Find every line in the records below that contains the word "separately", and copy each such line.

○ ○ ○ ○ ○ ○ ○

crystal	space group	method	result
Ge2MnNi2Y	P-3m1	r2SCAN meta-GGA	energy lowering from the most stable collinear to a spiral spin structure 0.0 meV per magnetic atom; spin rotation per unit length along the spiral propagation direction 0 ° per nm; departure from collinearity between the closest mutually rotated neighbouring moments in the spiral 0.00 °
CaV2O5	Pmmn	r²SCAN+U	energy lowering from the most stable collinear to a spiral spin structure 0.4 meV per magnetic atom
AlFe2Ga	I4/mmm	r2SCAN meta-GGA	energy lowering from the most stable collinear to a spiral spin structure 0.0 meV per magnetic atom; spin rotation per unit length along the spiral propagation direction 0 ° per nm; departure from collinearity between the closest mutually rotated neighbouring moments in the spiral 0.00 °; share of the cost of twisting the spins removed by exchange frustration 70 %
iron monoaluminide (FeAl)	P4/mmm	r2SCAN meta-GGA	energy lowering from the most stable collinear to a spiral spin structure 0.0 meV per magnetic atom; spin rotation per unit length along the spiral propagation direction 0 ° per nm; departure from collinearity between the closest mutually rotated neighbouring moments in the spiral 0.00 °; share of the cost of twisting the spins removed by exchange frustration 75 %
MnCoGa	P-3m1	r2SCAN meta-GGA	energy lowering from the most stable collinear to a spiral spin structure 0.0 meV per magnetic atom; spin rotation per unit length along the spiral propagation direction 0 ° per nm; departure from collinearity between the closest mutually rotated neighbouring moments in the spiral 0.00 °
As2MnNi2Y	P-3m1	r2SCAN meta-GGA	energy lowering from the most stable collinear to a spiral spin structure 0.0 meV per magnetic atom; spin rotation per unit length along the spiral propagation direction 0 ° per nm; departure from collinearity between the closest mutually rotated neighbouring moments in the spiral 0.00 °
manganosite (manganese(II) oxide)	-	r2SCAN meta-GGA	energy lowering from the most stable collinear to a spiral spin structure 0.0 meV per magnetic atom; spin rotation per unit length along the spiral propagation direction 0 ° per nm; departure from collinearity between the closest mutually rotated neighbouring moments in the spiral 0.00 °; share of the cost of twisting the spins removed by exchange frustration 25 %
AlCu2FeO10Sc4	P-6m2	r²SCAN+U	energy lowering from the most stable collinear to a spiral spin structure 15.7 meV per magnetic atom; spin rotation per unit length along the spiral propagation direction 739 ° per nm; pitch length of the magnetic spiral 5 Å; departure from collinearity between the closest mutually rotated neighbouring moments in the spiral 60 °
CF5MnO3Sr2	P21/c	r²SCAN+U	energy lowering from the most stable collinear to a spiral spin structure 0.0 meV per magnetic atom; departure from collinearity between the closest mutually rotated neighbouring moments in the spiral 0.00 °; spin rotation per unit length along the spiral propagation direction 0 ° per nm
Fe2MoO6	R3m	r2SCAN meta-GGA	energy lowering from the most stable collinear to a spiral spin structure 8.1 meV per magnetic atom; spin rotation per unit length along the spiral propagation direction 369 ° per nm; pitch length of the magnetic spiral 10 Å; departure from collinearity between the closest mutually rotated neighbouring moments in the spiral 61 °
Fe6O12W	R-3	r2SCAN meta-GGA	energy lowering from the most stable collinear to a spiral spin structure 4.9 meV per magnetic atom; spin rotation per unit length along the spiral propagation direction 306 ° per nm; pitch length of the magnetic spiral 12 Å; departure from collinearity between the closest mutually rotated neighbouring moments in the spiral 79 °
Co2NbPt	I4/mmm	r2SCAN meta-GGA	energy lowering from the most stable collinear to a spiral spin structure 0.0 meV per magnetic atom; spin rotation per unit length along the spiral propagation direction 0 ° per nm; departure from collinearity between the closest mutually rotated neighbouring moments in the spiral 0.00 °; share of the cost of twisting the spins removed by exchange frustration 15 %
Mg4Mn3NiO8	R-3m	r²SCAN+U	energy lowering from the most stable collinear to a spiral spin structure 2.1 meV per magnetic atom; pitch length of the magnetic spiral 10 Å; departure from collinearity between the closest mutually rotated neighbouring moments in the spiral 67 °; spin rotation per unit length along the spiral propagation direction 374 ° per nm
CuFeLu2O5	P31m	r²SCAN+U	energy lowering from the most stable collinear to a spiral spin structure 0.0 meV per magnetic atom; departure from collinearity between the closest mutually rotated neighbouring moments in the spiral 0.00 °; spin rotation per unit length along the spiral propagation direction 0 ° per nm
Fe5Ga2Si	I4/mmm	r2SCAN meta-GGA	energy lowering from the most stable collinear to a spiral spin structure 0.0 meV per magnetic atom; share of the cost of twisting the spins removed by exchange frustration 10 %; departure from collinearity between the closest mutually rotated neighbouring moments in the spiral 0.00 °; spin rotation per unit length along the spiral propagation direction 0 ° per nm
Fe2O10Zn7	R3m	r²SCAN+U	energy lowering from the most stable collinear to a spiral spin structure 8.6 meV per magnetic atom; spin rotation per unit length along the spiral propagation direction 372 ° per nm; pitch length of the magnetic spiral 10 Å; departure from collinearity between the closest mutually rotated neighbouring moments in the spiral 60 °
Co2GaMn3	Cmmm	r2SCAN meta-GGA	energy lowering from the most stable collinear to a spiral spin structure 0.0 meV per magnetic atom; spin rotation per unit length along the spiral propagation direction 0 ° per nm; departure from collinearity between the closest mutually rotated neighbouring moments in the spiral 0.00 °
Cu2O4Y	C2/c	r²SCAN+U	energy lowering from the most stable collinear to a spiral spin structure 0.0 meV per magnetic atom; share of the cost of twisting the spins removed by exchange frustration 30 %; departure from collinearity between the closest mutually rotated neighbouring moments in the spiral 0.00 °; spin rotation per unit length along the spiral propagation direction 0 ° per nm
Cu2MoO5	C2/m	r²SCAN+U	energy lowering from the most stable collinear to a spiral spin structure 0.0 meV per magnetic atom; spin rotation per unit length along the spiral propagation direction 0 ° per nm; departure from collinearity between the closest mutually rotated neighbouring moments in the spiral 0.00 °; share of the cost of twisting the spins removed by exchange frustration 5 %
Cu2FeKO9V2	Cmcm	r²SCAN+U	energy lowering from the most stable collinear to a spiral spin structure 0.0 meV per magnetic atom; spin rotation per unit length along the spiral propagation direction 0 ° per nm; departure from collinearity between the closest mutually rotated neighbouring moments in the spiral 0.00 °
nickel ferrite (NiFe2O4)	I212121	r²SCAN+U	energy lowering from the most stable collinear to a spiral spin structure 5.7 meV per magnetic atom
Co3IO14Y4	R-3m	r²SCAN+U	energy lowering from the most stable collinear to a spiral spin structure 0.0 meV per magnetic atom; spin rotation per unit length along the spiral propagation direction 0 ° per nm; departure from collinearity between the closest mutually rotated neighbouring moments in the spiral 0.00 °
Be4MnO5	Cmc21	r²SCAN+U	energy lowering from the most stable collinear to a spiral spin structure 0.0 meV per magnetic atom; spin rotation per unit length along the spiral propagation direction 0 ° per nm; departure from collinearity between the closest mutually rotated neighbouring moments in the spiral 0.00 °; share of the cost of twisting the spins removed by exchange frustration 0.00 %
Mg3O4V	I4132	r²SCAN+U	energy lowering from the most stable collinear to a spiral spin structure 0.0 meV per magnetic atom; share of the cost of twisting the spins removed by exchange frustration 5 %; departure from collinearity between the closest mutually rotated neighbouring moments in the spiral 0.00 °; spin rotation per unit length along the spiral propagation direction 0 ° per nm
B2Mn6Si	P-6	r2SCAN meta-GGA	energy lowering from the most stable collinear to a spiral spin structure 0.0 meV per magnetic atom; spin rotation per unit length along the spiral propagation direction 0 ° per nm; departure from collinearity between the closest mutually rotated neighbouring moments in the spiral 0.00 °; share of the cost of twisting the spins removed by exchange frustration 20 %
Ba4Hf4K2O18OsRu	P2/m	r2SCAN meta-GGA	energy lowering from the most stable collinear to a spiral spin structure 4.5 meV per magnetic atom; spin rotation per unit length along the spiral propagation direction 186 ° per nm; pitch length of the magnetic spiral 19 Å; departure from collinearity between the closest mutually rotated neighbouring moments in the spiral 72 °
Fe2Mo2O10Zn	P3m1	r²SCAN+U	energy lowering from the most stable collinear to a spiral spin structure 16.9 meV per magnetic atom; spin rotation per unit length along the spiral propagation direction 372 ° per nm; pitch length of the magnetic spiral 10 Å; departure from collinearity between the closest mutually rotated neighbouring moments in the spiral 60 °
Li10MnO7V	P3m1	r²SCAN+U	energy lowering from the most stable collinear to a spiral spin structure 4.1 meV per magnetic atom; spin rotation per unit length along the spiral propagation direction 755 ° per nm; pitch length of the magnetic spiral 5 Å; departure from collinearity between the closest mutually rotated neighbouring moments in the spiral 60 °
Cd3KLiLu3Mn2S13Tl3Zn	P3m1	r2SCAN meta-GGA	energy lowering from the most stable collinear to a spiral spin structure 10.2 meV per magnetic atom; spin rotation per unit length along the spiral propagation direction 604 ° per nm; pitch length of the magnetic spiral 6 Å; departure from collinearity between the closest mutually rotated neighbouring moments in the spiral 60 °
CoSnY	P4/nmm	r2SCAN meta-GGA	energy lowering from the most stable collinear to a spiral spin structure 0.0 meV per magnetic atom; spin rotation per unit length along the spiral propagation direction 0 ° per nm; departure from collinearity between the closest mutually rotated neighbouring moments in the spiral 0.00 °
Y2Mo2O7	I41/a	r²SCAN+U	energy lowering from the most stable collinear to a spiral spin structure 0.0 meV per magnetic atom; share of the cost of twisting the spins removed by exchange frustration 10 %; departure from collinearity between the closest mutually rotated neighbouring moments in the spiral 0.00 °; spin rotation per unit length along the spiral propagation direction 0 ° per nm
Ba4Ir2O12Sn	R-3m	r2SCAN meta-GGA	energy lowering from the most stable collinear to a spiral spin structure 2.0 meV per magnetic atom; spin rotation per unit length along the spiral propagation direction 193 ° per nm; pitch length of the magnetic spiral 19 Å; departure from collinearity between the closest mutually rotated neighbouring moments in the spiral 69 °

Calculated properties

| compound | space group | system | functional | remark | result |
|---|---|---|---|---|---|
| amorphous phase of InGaZnO4 (270 K/ps quench) | - | O atom (bonded to 1 In and 2 Zn; 3.47 Å from the defect) at an O vacancy holding one H (charge +1; as H on metal; the missing O was bonded to 1 In, 1 Ga and 2 Zn; nearest metals Ga at 1.9 Å, Zn at 2.4 Å, Zn at 2.5 Å, In at 2.8 Å and Ga at 3.3 Å) | HSE06 on r²SCAN geometries | such values missed their lab check; a learned potential made the glass | C_Q(¹⁷O) 5.23 MHz |
| amorphous In-Zn oxide (In:Zn = 1:1) | - | O atom (bonded to 1 In and 2 Zn; 2.87 Å from the defect) at an O vacancy (charge +2; the missing O was bonded to 3 In and 1 Zn; nearest metals In at 2.1 Å, Zn at 2.5 Å, In at 2.6 Å, In at 2.6 Å and In at 3.5 Å) | r2SCAN meta-GGA | such values missed their lab check; a learned potential made the glass; includes a lasting rearrangement of the glass; the sign means little, as η is near 1 | C_Q(¹⁷O) 4.23 MHz; quadrupolar asymmetry parameter ηQ 0.92 |
| amorphous 4:2:3 indium-gallium-zinc oxide | - | In atom (with a share of the trapped electrons; neighbours O at 2.18, 2.19, 2.20 and 2.30 Å; nearest metal In at 3.03 Å; 1.41 Å from the defect) at an O vacancy holding one H (charge -1; as H on metal; the missing O was bonded to 1 In, 1 Ga and 2 Zn; nearest metals In at 1.4 Å, In at 2.1 Å, In at 2.1 Å, Zn at 3.0 Å and Ga at 3.4 Å) | HSE06 on r²SCAN geometries | such values missed their lab check, which had only other elements; a learned potential made the glass; metals trap two of the electrons, and in HSE06 such forms are almost never as stable as charge +1; the sign means little, as η is near 1 | ¹¹⁵In nuclear quadrupole coupling constant (C_Q) -131 MHz; quadrupolar asymmetry parameter ηQ 0.88 |
| alpha-Al2O3 | R-3c | Ca on Al's site, net spin 3 μB at charge +2 and 2 μB at charge +1 | HISS | the spin is unsure; from an extrapolated curve; such values missed their lab check | energy released on relaxing charge state +2 from the equilibrium geometry of charge state +1 to its own 1.48 eV; SHR in charge state +2, from the geometry of charge state +1 23 |
| RuAl | Pm-3m, cubic | free-standing (110) nanofilm (thickness 0.63 nm), thickness of 3 atomic planes | PBEsol on rescaled r²SCAN geometries | not checked against measurements | E − E_bulk per atom at 0 K 0.657 eV/atom; effective surface energy γ_eff at 0 K (excess energy per nominal area) 2.52 J/m2 |
| 4H-SiC with SiO2 films on its polar faces | - | mean line of the regular Si atoms inside the amorphous SiO2 in a stack | r²SCAN ΔSCF on HSE06 geometries | one small model of the interface; includes this model's interface dipole | XPS binding energy of Si 2p with respect to the valence band edge of 4H-SiC, calibrated to a single experimental line 102.15 eV |
| wurtzite GaN containing 33.3 at.% indium relative to total cations | - | (0001) film biaxially strained by -1%, one Ga32In16N48 SQS, P reversal in 48 f.u., lowest path found, path unconstrained | HSE06 on r²SCAN+rVV10 geometries | not checked against measurements | barrier height for polarization switching 104.2 meV per formula unit |
| gas-phase dissociative electron attachment e⁻ + AlMe2(GeH3) → AlMe(GeH3) + CH3⁻ | - | - | PBE0-D3(BJ)//ωB97X-D3(BJ) | not checked against measurements | thermodynamic energy threshold E_thr at 0 K 3.38 eV |
| TiSi2 | Fddd | cleavage on the (101) plane, C54 structure, axes b < a < c, cut between atomic planes 1.03 Å apart, with Si outermost on both sides | r2SCAN meta-GGA | - | surface broken bond density Db 49.4 per nm²; constrained (uniaxial-strain) modulus M normal to the plane 278 GPa |
| *CH3C(C)CC(CH)CH2 + *O → *CH2C(C)CC(CH)CH2 + *OH on Ru(10-15) | - | - | optB88-vdW//rev-vdW-DF2 | the same calculation in rev-vdW-DF2 missed its lab check | ΔE‡ from the separately adsorbed reactants 1.24 eV |
| H_i in a-In-Ga-Zn-O (In:Ga:Zn = 4:1:1) | - | sample #2 (174 atoms), Fermi level at the CBM, relative to ½H2 | HSE06 hybrid DFT | a learned potential made the glass; the activation energy is too high, to judge by measurements | formation plus migration energy for long-range diffusion, from the lowest-energy site, charge state +1 0.02 eV |
| molybdenum substituting for silicon at the (211) twin boundary in C11b MoSi2 | - | 1 antisite/0.85 nm² | r2SCAN meta-GGA | not checked against measurements | Rice-Wang change in work of separation per antisite atom, with the antisite atom left at its as-cleaved site (negative = embrittling) 0.80 eV; change in the work of separation per area (antisite atom left where the cleavage finds it) 0.15 J/m²; free-surface segregation energy from a substitutional site in bulk MoSi2 (negative if bound) (antisite atom left where the cleavage finds it) -2.34 eV |
| gaseous GaMe2(CH2Ph) | - | name: (benzyl)dimethylgallium | B2GP-PLYP-D3(BJ)//ωB97X-D3(BJ) | not checked against measurements | adiabatic IP 7.48 eV; adiabatic EA 0.17 eV; VDE (anion) 0.89 eV |
| beta-Ga2O3 | - | Cu-for-Ga substitution (Cu_Ga), 4i Wyckoff site, 6 O neighbours, mean distance 2.00 Å, chemical potentials set to the elemental phases | r²SCAN with HSE06 band edges | not checked against measurements | E_form (EF at midgap) 4.05 eV; thermodynamically stable charge state at EF = E_VBM + Eg/2 0.00 e |
| scission of Al(C2H5)Cl* into Al(C2H5)* and Cl* on γ-TiAl(110) terminated by Al | - | - | harmonic transition-state theory on RPBE//rev-vdW-DF2 | - | log10 k_fwd (s⁻¹) at 200 °C 10.7; log10 k_fwd (s⁻¹) at 300 °C 11.1; log10 k_fwd (s⁻¹) at 400 °C 11.3; log10 kb (s⁻¹ per site, unit coverages) at 300 °C 11.8 |
| Al | Fm-3m, cubic | complex of substitutional Cu_Al with off-centre F_Al, separated by 3.34 Å, their lattice sites by 2.82 Å, 1 host atom adjacent to both, 3 Al around F, 108-site supercell | r2SCAN meta-GGA | - | change in relaxation volume upon pair formation 0.4 Å³; maximum host-atom displacement 0.19 angstrom; q_Bader(Cu) -0.94 e; shortest Cu-Al interatomic distance 2.64 angstrom; Cu off-site displacement 0.18 angstrom; q_Bader(F) -1.05 e |
| AlN(10-10), with one NH2 on each top Al and one H on each top N | - | band of the rock of NH2 bonded to Al (mixed with the wag of NH2 bonded to Al; the lower in wavenumber of 2 such; 4 modes per cell) at the reacting site after the step N-H* + HfCl4 → N-HfCl3* + HCl, 0.9 nm² cell | HSE06-D3(BJ) | the product may have lower forms; less sure, as it couples to atoms that were held | intensity-weighted band center in the harmonic approximation 693 cm^-1 |
| 3C-SiC | F-43m | interstitial N, 3C polytype, charge 0, spin 1/2, about C2v symmetry, nucleus: Si with 4 C at 1.79 to 1.90 Å, 1.79 Å from the atom with the most spin, mean of 2 alike | HSE06 hybrid DFT | - | Voronoi spin population of the atom 0.010 electrons; integrated s spin density inside the atomic PAW sphere -0.004 electrons; Np↑ − Np↓ in the atom's PAW sphere -0.011 electrons; d-projected spin magnetization within the atom's PAW sphere 0.014 electrons |
| clean Ru(0001) vs. SiOCH modelled as methylated a-SiO2 with 2.8 Si-CH3/nm² and 1.4 OH/nm² | - | initial uptake of bis(ethylcyclopentadienyl)ruthenium after the inhibitor (dimethylamino)trimethylsilane (100 Pa; a layer with a one-molecule gap in each cell wherever it stays, which leaves SiOCH with none), 10 Pa precursor partial pressure | transition-state theory on optB88-vdW//r²SCAN+rVV10 (no better than guessing on published processes) | r2SCAN+rVV10 missed its lab check on sticking probabilities; first steps on ideal surfaces, not a film's selectivity; one patch of a glass that a learned potential made; the limits are for a further step that takes 1 s or no time; the slab may have a lower form; this approach missed its lab check on selectivity; uptake on Ru(0001) may be too high; uptake on SiOCH may be too high | log10 uptake-rate ratio, Ru(0001) over SiOCH, at 150 °C (lower bound) 14.4; orders of magnitude by which uptake on Ru(0001) is faster than on SiOCH at 150 °C, upper limit 18.1 |
| H_i defect in amorphous In-Ga oxide, cation ratio In:Ga = 3:1 | - | 180-atom supercell, sample 8 | HISS + transition-state theory with r²SCAN prefactors | a learned potential made the glass; the activation energy is too high, to judge by measurements | log10(D [cm²/s]) (q = +1, T = 100 °C) -22.9; log10(D [cm²/s]) (q = +1, T = 200 °C) -18.4; log10(D [cm²/s]) (q = +1, T = 300 °C) -15.4; log10(D [cm²/s]) (q = +1, T = 400 °C) -13.3 |
| clean (111) surface of bixbyite In2O3 | - | top In atom (originally bonded to 5 O) carrying 3 SCH3 (the surface has 3 H on its O atoms), 1.78 nm² slab cell | r²SCAN+rVV10 | a state may be metastable | atoms-in-molecules (AIM) Bader charge of In 1.61 e; total ligand charge by Bader partitioning -1.33 e; Δz of the In atom (positive outward) 1.55 angstrom; minimum bond length of the In atom to the surface 2.10 angstrom; remaining back-bond count of the In atom to the surface 2 |
| the reaction CHCHCHCHC* → CHCHC* + C2H2* on Mo(321) | - | - | RPBE//rev-vdW-DF2 | not checked against measurements | reaction energy with each species adsorbed separately -0.88 eV |
| the second intermediate in the aqueous cleavage of the Si-Si bond of SiH2(OH)-SiH2OH (a cluster model of silicon) by HF | - | 3 further explicit waters, etchant at 1 mol/L, associative path; at this point: with the bond broken and a new group on the center | B3LYP-D4/C-PCM | - | Si–Si(leaving group) distance 4.225 angstrom; d(Si–F) of the new bond 1.629 angstrom; angle between the newly bound group and the leaving group at the reaction center 97 degrees |
| Σ21 (4-21)[11-2] symmetric tilt grain boundary in CsCl-type NiAl | - | - | r²SCAN + Landauer transport | this method missed its lab check on pure metals' clean boundaries | AR 0.620 fΩ m²; mean electron reflectivity 38.9 %; ballistic Landauer conductance per unit area 0.6273 ×10¹⁵ S/m² |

○ ○ ○ ○ ○ ○ ○

▶ The completed task:
| *CH3C(C)CC(CH)CH2 + *O → *CH2C(C)CC(CH)CH2 + *OH on Ru(10-15) | - | - | optB88-vdW//rev-vdW-DF2 | the same calculation in rev-vdW-DF2 missed its lab check | ΔE‡ from the separately adsorbed reactants 1.24 eV |
| the reaction CHCHCHCHC* → CHCHC* + C2H2* on Mo(321) | - | - | RPBE//rev-vdW-DF2 | not checked against measurements | reaction energy with each species adsorbed separately -0.88 eV |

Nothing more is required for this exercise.